What the task requires: Please repeat all of the listing exactly.

Record excerpts:
··········

Computed values

We ran DFT-PBE on theta-tantalum(III) nitride and found that its heat of formation is -1.13 eV per atom. In experiments on TaN (phase not stated), the formation enthalpy is -58.2 kcal/mol (298 K).
When Cd3Hg3SSe5 in P3m1 is calculated with PET-OMAD-S (machine-learned potential), the volume per atom is 27.9 A^3/atom.
We ran DFT-PBEsol on Ag3Cu3Sn2 in Pm (under uniaxial strain of +1% in the [001] direction) and found that its volume per atom is 16.1 A^3/atom.
When titanium monoarsenide (TiAs) in Fm-3m is calculated with DFT (LDA) (remark: doubtful: it includes the strain energy of another functional's geometry), the heat of formation is -0.90 eV per atom. Experimentally, TiAs (P63/mmc) has a formation enthalpy of -35.8 kcal/mol (298 K).
We ran DFT (LDA) on HfTiGe2O8 in I-4m2 and found that its heat of formation is -2.75 eV per atom.
When SiGe15 in P3m1 (+2% biaxial strain in the (0001) plane, other dimensions held) is calculated with Tersoff (force field), the strain energy is 10.60 meV per atom and the avg. in-plane stress (+ = tension) is 3.616 GPa.
When GaAl2AsSb2 in Pm is calculated with PW91, the theoretical bandgap is 0.34 eV.
We ran DFT-PBE on fluorite hafnium(IV) oxide and found that its energy relative to the P21/c phase is 80.35 meV per atom.
When 2H-tungsten(IV) telluride is calculated with DFT (LDA), the volume per atom is 24.2 A^3/atom.
We ran PET-OMat-S (machine-learned potential) on Fe7Ni in P-6m2 (-3% uniaxial strain along [0001]) and found that its strain energy is 11.09 meV per atom and its uniaxial stress σ (positive in tension) is -11.84 GPa.
We ran MACE-MPA-0 (machine-learned potential) on IrCoNi2Si4 in Pm (-3% (001) biaxial strain) and found that its volume per atom is 12.3 A^3/atom.
We ran DFT-r2SCAN on a sheet of TaWMoS6 (+2.4% biaxial strain in its plane) and found that its density of states N(E) averaged over approximately EF ± 0.2 eV is 0.228 states/eV per atom, its strain energy is 18.36 meV per atom and its mean in-plane 2D stress (positive = tensile) is 3.827 N/m.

Simulation summary

[MACE-MPA-0 (machine-learned potential)] tetragonal Co2Mn (#140): elastic stiffness coefficient c11 = 181.3 GPa, elastic stiffness coefficient c12 = 205.1 GPa, elastic stiffness coefficient c13 = 148.8 GPa, elastic stiffness coefficient c33 = 380.4 GPa, elastic stiffness coefficient c44 = 80.11 GPa
[DFT-PBEsol] tetragonal YSn2 (#141) (remark: doubtful: the cell is unstable against strain in DFT): elastic stiffness coefficient c11 = 91.47 GPa, elastic stiffness coefficient c12 = 47.47 GPa, elastic stiffness coefficient c13 = 38.10 GPa, elastic stiffness coefficient c33 = 105.5 GPa, elastic stiffness coefficient c44 = -26.31 GPa
[MACE-MPA-0 (machine-learned potential)] cubic NiAuAgIn (#216): elastic stiffness coefficient c11 = 112.0 GPa, elastic stiffness coefficient c12 = 115.8 GPa, elastic stiffness coefficient c44 = 48.07 GPa
[MACE-MPA-0 (machine-learned potential)] tetragonal NbGeO4 (#82): elastic stiffness coefficient c11 = 14.57 GPa, elastic stiffness coefficient c12 = -2.78 GPa, elastic stiffness coefficient c13 = 4.19 GPa, elastic stiffness coefficient c33 = 15.04 GPa, elastic stiffness coefficient c44 = -2.40 GPa
[PET-OMat-S (machine-learned potential)] tetragonal Co2NiGe3 (#123): elastic stiffness coefficient c11 = 169.2 GPa, elastic stiffness coefficient c12 = 112.4 GPa, elastic stiffness coefficient c13 = 124.5 GPa, elastic stiffness coefficient c33 = 153.2 GPa, elastic stiffness coefficient c44 = -0.83 GPa
[MACE-MPA-0 (machine-learned potential)] ZrTe3 (P4/nmm): elastic stiffness coefficient c11 = 69.09 GPa, elastic stiffness coefficient c12 = 56.26 GPa, elastic stiffness coefficient c13 = 7.33 GPa, elastic stiffness coefficient c33 = 47.72 GPa, elastic stiffness coefficient c44 = 0.10 GPa
[MACE-MPA-0 (machine-learned potential)] cubic Rb3NbTe4 (#217): elastic stiffness coefficient c11 = 29.71 GPa, elastic stiffness coefficient c12 = 7.05 GPa, elastic stiffness coefficient c44 = -1.50 GPa
[EAM (force field)] tetragonal CoAl2 (#139) (remark: doubtful: it relaxed to a cell whose proportions differ from the given one's by over 8%): elastic stiffness coefficient c11 = 41.93 GPa, elastic stiffness coefficient c12 = 81.02 GPa, elastic stiffness coefficient c13 = 66.77 GPa, elastic stiffness coefficient c33 = 152.9 GPa, elastic stiffness coefficient c44 = 35.65 GPa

··········

Solution to this task:
Computed values

We ran DFT-PBE on theta-tantalum(III) nitride and found that its heat of formation is -1.13 eV per atom. In experiments on TaN (phase not stated), the formation enthalpy is -58.2 kcal/mol (298 K).
When Cd3Hg3SSe5 in P3m1 is calculated with PET-OMAD-S (machine-learned potential), the volume per atom is 27.9 A^3/atom.
We ran DFT-PBEsol on Ag3Cu3Sn2 in Pm (under uniaxial strain of +1% in the [001] direction) and found that its volume per atom is 16.1 A^3/atom.
When titanium monoarsenide (TiAs) in Fm-3m is calculated with DFT (LDA) (remark: doubtful: it includes the strain energy of another functional's geometry), the heat of formation is -0.90 eV per atom. Experimentally, TiAs (P63/mmc) has a formation enthalpy of -35.8 kcal/mol (298 K).
We ran DFT (LDA) on HfTiGe2O8 in I-4m2 and found that its heat of formation is -2.75 eV per atom.
When SiGe15 in P3m1 (+2% biaxial strain in the (0001) plane, other dimensions held) is calculated with Tersoff (force field), the strain energy is 10.60 meV per atom and the avg. in-plane stress (+ = tension) is 3.616 GPa.
When GaAl2AsSb2 in Pm is calculated with PW91, the theoretical bandgap is 0.34 eV.
We ran DFT-PBE on fluorite hafnium(IV) oxide and found that its energy relative to the P21/c phase is 80.35 meV per atom.
When 2H-tungsten(IV) telluride is calculated with DFT (LDA), the volume per atom is 24.2 A^3/atom.
We ran PET-OMat-S (machine-learned potential) on Fe7Ni in P-6m2 (-3% uniaxial strain along [0001]) and found that its strain energy is 11.09 meV per atom and its uniaxial stress σ (positive in tension) is -11.84 GPa.
We ran MACE-MPA-0 (machine-learned potential) on IrCoNi2Si4 in Pm (-3% (001) biaxial strain) and found that its volume per atom is 12.3 A^3/atom.
We ran DFT-r2SCAN on a sheet of TaWMoS6 (+2.4% biaxial strain in its plane) and found that its density of states N(E) averaged over approximately EF ± 0.2 eV is 0.228 states/eV per atom, its strain energy is 18.36 meV per atom and its mean in-plane 2D stress (positive = tensile) is 3.827 N/m.

Simulation summary

[MACE-MPA-0 (machine-learned potential)] tetragonal Co2Mn (#140): elastic stiffness coefficient c11 = 181.3 GPa, elastic stiffness coefficient c12 = 205.1 GPa, elastic stiffness coefficient c13 = 148.8 GPa, elastic stiffness coefficient c33 = 380.4 GPa, elastic stiffness coefficient c44 = 80.11 GPa
[DFT-PBEsol] tetragonal YSn2 (#141) (remark: doubtful: the cell is unstable against strain in DFT): elastic stiffness coefficient c11 = 91.47 GPa, elastic stiffness coefficient c12 = 47.47 GPa, elastic stiffness coefficient c13 = 38.10 GPa, elastic stiffness coefficient c33 = 105.5 GPa, elastic stiffness coefficient c44 = -26.31 GPa
[MACE-MPA-0 (machine-learned potential)] cubic NiAuAgIn (#216): elastic stiffness coefficient c11 = 112.0 GPa, elastic stiffness coefficient c12 = 115.8 GPa, elastic stiffness coefficient c44 = 48.07 GPa
[MACE-MPA-0 (machine-learned potential)] tetragonal NbGeO4 (#82): elastic stiffness coefficient c11 = 14.57 GPa, elastic stiffness coefficient c12 = -2.78 GPa, elastic stiffness coefficient c13 = 4.19 GPa, elastic stiffness coefficient c33 = 15.04 GPa, elastic stiffness coefficient c44 = -2.40 GPa
[PET-OMat-S (machine-learned potential)] tetragonal Co2NiGe3 (#123): elastic stiffness coefficient c11 = 169.2 GPa, elastic stiffness coefficient c12 = 112.4 GPa, elastic stiffness coefficient c13 = 124.5 GPa, elastic stiffness coefficient c33 = 153.2 GPa, elastic stiffness coefficient c44 = -0.83 GPa
[MACE-MPA-0 (machine-learned potential)] ZrTe3 (P4/nmm): elastic stiffness coefficient c11 = 69.09 GPa, elastic stiffness coefficient c12 = 56.26 GPa, elastic stiffness coefficient c13 = 7.33 GPa, elastic stiffness coefficient c33 = 47.72 GPa, elastic stiffness coefficient c44 = 0.10 GPa
[MACE-MPA-0 (machine-learned potential)] cubic Rb3NbTe4 (#217): elastic stiffness coefficient c11 = 29.71 GPa, elastic stiffness coefficient c12 = 7.05 GPa, elastic stiffness coefficient c44 = -1.50 GPa
[EAM (force field)] tetragonal CoAl2 (#139) (remark: doubtful: it relaxed to a cell whose proportions differ from the given one's by over 8%): elastic stiffness coefficient c11 = 41.93 GPa, elastic stiffness coefficient c12 = 81.02 GPa, elastic stiffness coefficient c13 = 66.77 GPa, elastic stiffness coefficient c33 = 152.9 GPa, elastic stiffness coefficient c44 = 35.65 GPa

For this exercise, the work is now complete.